WORK ORDER
In the entries below, find each line with the string "orthorhombic" and copy it.

*** Opening PROVIDED RECORDS ***

{"formula": "rhombohedral RaCs2P2O6", "sg": "R-3m", "xc": "DFT (r2SCAN)", "electric field gradient Vzz at Cs [×10²¹ V/m²]": 9.33, "EFG asymmetry parameter η at the Cs site": 0.00, "size of the Cs NMR quadrupolar coupling CQ [MHz]": 0.774, "highest NQR transition frequency for Cs [MHz]": 0.166, "electric field gradient Vzz at Ra [×10²¹ V/m²]": 2.72, "EFG asymmetry parameter η at the Ra site": 0.00}
{"formula": "orthorhombic CrLaGeO5", "sg": "Pbam", "xc": "r²SCAN+U", "electric field gradient Vzz at La [×10²¹ V/m²]": -12.3, "EFG asymmetry parameter η at the La site": 0.95, "size of the La NMR quadrupolar coupling CQ [MHz]": 61.1, "highest NQR transition frequency for La [MHz]": 11.8, "electric field gradient Vzz at Cr [×10²¹ V/m²]": 1.10, "EFG asymmetry parameter η at the Cr site": 0.05}
{"formula": "orthorhombic AgSeO4", "sg": "Pnma", "xc": "DFT (r2SCAN)", "electric field gradient Vzz at Ag [×10²¹ V/m²]": -13.2, "EFG asymmetry parameter η at the Ag site": 0.14, "electric field gradient Vzz at Se [×10²¹ V/m²]": -6.20, "EFG asymmetry parameter η at the Se site": 0.53}
{"formula": "cubic Co4Ba3Ge4", "sg": "I-43m", "xc": "DFT (r2SCAN)", "electric field gradient Vzz at Ba [×10²¹ V/m²]": -26.2, "EFG asymmetry parameter η at the Ba site": 0.13, "size of the Ba NMR quadrupolar coupling CQ [MHz]": 150, "highest NQR transition frequency for Ba [MHz]": 75.0, "electric field gradient Vzz at Co [×10²¹ V/m²]": -3.35, "EFG asymmetry parameter η at the Co site": 0.06}
{"formula": "monoclinic Ca3OSe2", "sg": "C2/c", "xc": "DFT (r2SCAN)", "electric field gradient Vzz at O [×10²¹ V/m²]": -0.67, "EFG asymmetry parameter η at the O site": 0.57, "size of the O NMR quadrupolar coupling CQ [MHz]": 0.414, "highest NQR transition frequency for O [MHz]": 0.118}
{"formula": "tetragonal BiZnAu4", "sg": "P4/mmm", "xc": "DFT (r2SCAN)", "electric field gradient Vzz at Zn [×10²¹ V/m²]": 1.06, "EFG asymmetry parameter η at the Zn site": 0.00, "size of the Zn NMR quadrupolar coupling CQ [MHz]": 3.13, "highest NQR transition frequency for Zn [MHz]": 0.940, "electric field gradient Vzz at Bi [×10²¹ V/m²]": 19.5, "EFG asymmetry parameter η at the Bi site": 0.00}
{"formula": "triclinic SnNiOS", "sg": "P-1", "xc": "DFT (r2SCAN)", "electric field gradient Vzz at O [×10²¹ V/m²]": 4.13, "EFG asymmetry parameter η at the O site": 0.95, "size of the O NMR quadrupolar coupling CQ [MHz]": 2.56, "highest NQR transition frequency for O [MHz]": 0.681, "electric field gradient Vzz at S [×10²¹ V/m²]": -5.23, "EFG asymmetry parameter η at the S site": 0.54}
{"formula": "orthorhombic Sn2Au5Ba", "sg": "Immm", "xc": "DFT (r2SCAN)", "electric field gradient Vzz at Ba [×10²¹ V/m²]": 7.33, "EFG asymmetry parameter η at the Ba site": 0.37, "size of the Ba NMR quadrupolar coupling CQ [MHz]": 41.8, "highest NQR transition frequency for Ba [MHz]": 21.4, "electric field gradient Vzz at Sn [×10²¹ V/m²]": 11.5, "EFG asymmetry parameter η at the Sn site": 0.80}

*** Closing PROVIDED RECORDS ***

RESPONSE BOX
{"formula": "orthorhombic CrLaGeO5", "sg": "Pbam", "xc": "r²SCAN+U", "electric field gradient Vzz at La [×10²¹ V/m²]": -12.3, "EFG asymmetry parameter η at the La site": 0.95, "size of the La NMR quadrupolar coupling CQ [MHz]": 61.1, "highest NQR transition frequency for La [MHz]": 11.8, "electric field gradient Vzz at Cr [×10²¹ V/m²]": 1.10, "EFG asymmetry parameter η at the Cr site": 0.05}
{"formula": "orthorhombic AgSeO4", "sg": "Pnma", "xc": "DFT (r2SCAN)", "electric field gradient Vzz at Ag [×10²¹ V/m²]": -13.2, "EFG asymmetry parameter η at the Ag site": 0.14, "electric field gradient Vzz at Se [×10²¹ V/m²]": -6.20, "EFG asymmetry parameter η at the Se site": 0.53}
{"formula": "orthorhombic Sn2Au5Ba", "sg": "Immm", "xc": "DFT (r2SCAN)", "electric field gradient Vzz at Ba [×10²¹ V/m²]": 7.33, "EFG asymmetry parameter η at the Ba site": 0.37, "size of the Ba NMR quadrupolar coupling CQ [MHz]": 41.8, "highest NQR transition frequency for Ba [MHz]": 21.4, "electric field gradient Vzz at Sn [×10²¹ V/m²]": 11.5, "EFG asymmetry parameter η at the Sn site": 0.80}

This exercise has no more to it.